**PROBLEM**:
Find the lines below that contain the string "plane". Copy each one.

(DATASET RECORDS)

First-principles data

1. orthorhombic KB$_4$C$_2$N$_3$ [Cmcm]: r²SCAN density 1.81 g/cm³, energy above competing phases 8 meV/atom, cohesive energy 6.42 eV/atom
2. rhombohedral Ti$_5$Pt$_2$C$_4$ [R$\bar{3}$m]: r²SCAN formation energy -0.92 eV/atom
3. rhombohedral Sr$_2$Mg$_2$ON$_2$ [R$\bar{3}$m], (01$\bar{1}$5) surface plane: r²SCAN ionization potential 2.99 eV
4. triclinic CuMn$_2$AlO$_6$ [P$\bar{1}$]: r²SCAN+U bulk modulus 114 GPa
5. orthorhombic Cd$_2$ZnSe$_2$S [Cmc2$_1$]: HSE06+D3 formation energy -0.76 eV/atom
6. ScHf2NbCo8 [R3m]: r²SCAN bulk modulus 178 GPa
7. cubic KBa$_{12}$Sr$_3$Ir$_8$Ta$_8$O$_{48}$ [F$\bar{4}$3m]: r²SCAN formation energy -2.64 eV/atom
8. fcc iridium, (1 1 1) surface plane: RPA, on RPBE's structures adsorption energy of CO in the RPA -1.63 eV
9. Mn3Pd [Pmmm]: r²SCAN shear modulus 44 GPa, Young's modulus 115 GPa
10. Nb₃RuPtB₄ [#59]: PBEsol bulk modulus 290 GPa
11. monoclinic PbSnSeS [Cm]: vdW-DF3-opt2 formation energy -0.50 eV/atom
12. TaWCN [Pmm2]: PBEsol density 15.49 g/cm³, energy above competing phases 42 meV/atom, states at Fermi level 0.09 per eV per atom
13. triclinic CsK$_2$SnBS$_5$ [P$\bar{1}$]: r²SCAN+rVV10 mean surface energy of the equilibrium shape 0.24 J/m², share of the equilibrium shape on its main form of face 32 %, flatness of the equilibrium shape 1.27, elongation of the equilibrium shape 1.11, sphericity of the equilibrium shape 0.88, formation energy of a 5 nm particle -1.012 eV per atom
14. alpha-Zn2V2O7 [C2/c], (11-1) surface: HSE06, as a correction to r²SCAN+rVV10 (remark: about 0.5 eV more on a face of like energy) ionisation energy by HSE06 8.17 eV, electron affinity by HSE06 at the most stable face 4.22 eV
15. tetragonal Cd$_2$SnSe$_4$ [I$\bar{4}$]: r²SCAN+rVV10 magnetic moment 0.00 μB/atom
16. orthorhombic Cu$_2$GaS$_3$ [Fdd2]: r²SCAN density 4.46 g/cm³, energy above competing phases -5 meV/atom, cohesive energy 3.83 eV/atom, states at Fermi level 0.45 per eV per atom
17. monoclinic aluminium sulphide (Al$_2$S$_3$) [C2/m]: r²SCAN formation energy -1.22 eV/atom [experimental value: Al2S3 (P61): formation enthalpy = -172.9 kcal/mol (298 K, combustion microbomb calorimetry)]
18. tetragonal Ti$_4$W$_8$Au$_3$ [I4mm]: r²SCAN volume 16.1 Å³/atom
19. orthorhombic Pb$_3$Hf$_2$O$_{10}$ [Pbcn], gap: G0W0, wavelength: 589, thickness: 500: r²SCAN with independent particles and G0W0's gap spread of the onset of absorption between polarisations 0.19 eV, absorption coefficient at 589 nm 4.34 per μm, limiting solar efficiency of a film 500 nm thick 24.2 %, electronic permittivity by independent particles 5.30
20. tetragonal CuAl$_2$VN$_4$ [I$\bar{4}$2m], (1 1 0) surface plane: r²SCAN ionization potential 6.00 eV
21. tetragonal Mg$_2$ZnF$_6$ [P4$_2$/mnm]: r²SCAN density 3.80 g/cm³, energy above competing phases 1 meV/atom, cohesive energy 4.55 eV/atom
22. trigonal yttrium oxyselenide (Y$_2$O$_2$Se) [P$\bar{3}$m1]: r²SCAN formation energy -3.42 eV/atom
23. tetragonal Pd$_2$Cd$_2$Al [I4/mmm], (0 0 1) surface plane: RPBE adsorption energy of O by RPBE 0.96 eV
24. trigonal CsHf$_2$P$_3$ [P$\bar{3}$m1]: r²SCAN+rVV10 formation energy -1.11 eV/atom
25. Gd2Mo3O12 [P213]: r²SCAN shear modulus 14 GPa, Young's modulus 37 GPa
26. triclinic NaSiTe$_2$ [P$\bar{1}$]: r²SCAN+rVV10 bulk modulus 16 GPa
27. Zn2AlSiPSe4 [C222]: r²SCAN formation energy -0.73 eV/atom
28. hexagonal Co$_3$Ni$_3$GeP$_2$ [P$\bar{6}$2m]: LDA formation energy -0.51 eV/atom
29. tetragonal Ba$_4$SiTe$_2$ [I$\bar{4}$2d]: r²SCAN+rVV10 calculated band gap 0.74 eV
30. Na2Nb3O6 [P63/mcm]: r²SCAN shear modulus 82 GPa, Young's modulus 203 GPa
31. tetragonal silicon diselenide (SiSe$_2$) [I$\bar{4}$2d], substitutional Al impurity at the Si site: the study of a defect (r²SCAN, against HSE06's band edges, with one trapped carrier's self-interaction removed) defect's formation energy in mid-gap, under the growth that favours it -0.18 eV
32. triclinic Lu$_3$V$_7$SbSiO$_{24}$ [P1]: HSE06 largest atomic moment 0.74 μB, magnetisation 0.00 T, lead of parallel spins over the best other order -1.1 meV per magnetic atom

(End DATASET RECORDS)

**WRITTEN ANSWER**:
3. rhombohedral Sr$_2$Mg$_2$ON$_2$ [R$\bar{3}$m], (01$\bar{1}$5) surface plane: r²SCAN ionization potential 2.99 eV
8. fcc iridium, (1 1 1) surface plane: RPA, on RPBE's structures adsorption energy of CO in the RPA -1.63 eV
20. tetragonal CuAl$_2$VN$_4$ [I$\bar{4}$2m], (1 1 0) surface plane: r²SCAN ionization potential 6.00 eV
23. tetragonal Pd$_2$Cd$_2$Al [I4/mmm], (0 0 1) surface plane: RPBE adsorption energy of O by RPBE 0.96 eV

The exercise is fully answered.